All of the lines below should be printed again exactly as they are.

| Data |
<<<<
Crystal  Space group  Case  Method  Work function [eV]
trigonal PtRh$_2$Mn$_3$  P$\bar{3}$m1, trigonal  (10$\bar{1}$0) slab, 7.4-Å-thick slab  GGA-PBEsol  4.44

{"compound": "ordered PbMgSe0.5S0.5Te", "space_group": "Pm", "method": "r2SCAN", "V/N [Å^3/atom]": 27.2}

DFT-HSE06 predicts that neutral S on the Ge site (6-fold site) in monoclinic ordered GeSb₂S₀.₅Te₃.₅ [Cm] (supercell of 42 atoms) has a theoretical widest gap in the density of states around E_F of 0.235 eV and a theoretical gap between the highest occupied and lowest unoccupied levels of 0.235 eV. r2SCAN+rVV10 gives Zn substituting for Si in CdI2-type SiS2 [P-3m1] (1 in 9) a theoretical widest gap in the density of states around E_F of 1.354 eV and a theoretical gap between the highest occupied and lowest unoccupied levels of 0.000 eV. DFT-HSE06 gives a B dopant on a C site (site 1 of 3) in hexagonal silver carbonate [P-6] (substituted fraction x = 1/6) (remark: doubtful) a theoretical widest gap in the density of states around E_F of 1.299 eV and a net μ_spin per cell of 1 μB. Experimentally, undoped Ag2CO3 (monoclinic, P21/m) has a band gap of 2.5 eV. DD-r2SCANH gives hexagonal mercuric oxide a theoretical widest gap in the density of states around E_F of 3.144 eV and a theoretical gap between the highest occupied and lowest unoccupied levels of 3.144 eV. In the lab, HgO (Pnma) shows a band gap of 2.21 eV (300 K).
>>>>
| Exercise result |
Crystal  Space group  Case  Method  Work function [eV]
trigonal PtRh$_2$Mn$_3$  P$\bar{3}$m1, trigonal  (10$\bar{1}$0) slab, 7.4-Å-thick slab  GGA-PBEsol  4.44

{"compound": "ordered PbMgSe0.5S0.5Te", "space_group": "Pm", "method": "r2SCAN", "V/N [Å^3/atom]": 27.2}

DFT-HSE06 predicts that neutral S on the Ge site (6-fold site) in monoclinic ordered GeSb₂S₀.₅Te₃.₅ [Cm] (supercell of 42 atoms) has a theoretical widest gap in the density of states around E_F of 0.235 eV and a theoretical gap between the highest occupied and lowest unoccupied levels of 0.235 eV. r2SCAN+rVV10 gives Zn substituting for Si in CdI2-type SiS2 [P-3m1] (1 in 9) a theoretical widest gap in the density of states around E_F of 1.354 eV and a theoretical gap between the highest occupied and lowest unoccupied levels of 0.000 eV. DFT-HSE06 gives a B dopant on a C site (site 1 of 3) in hexagonal silver carbonate [P-6] (substituted fraction x = 1/6) (remark: doubtful) a theoretical widest gap in the density of states around E_F of 1.299 eV and a net μ_spin per cell of 1 μB. Experimentally, undoped Ag2CO3 (monoclinic, P21/m) has a band gap of 2.5 eV. DD-r2SCANH gives hexagonal mercuric oxide a theoretical widest gap in the density of states around E_F of 3.144 eV and a theoretical gap between the highest occupied and lowest unoccupied levels of 3.144 eV. In the lab, HgO (Pnma) shows a band gap of 2.21 eV (300 K).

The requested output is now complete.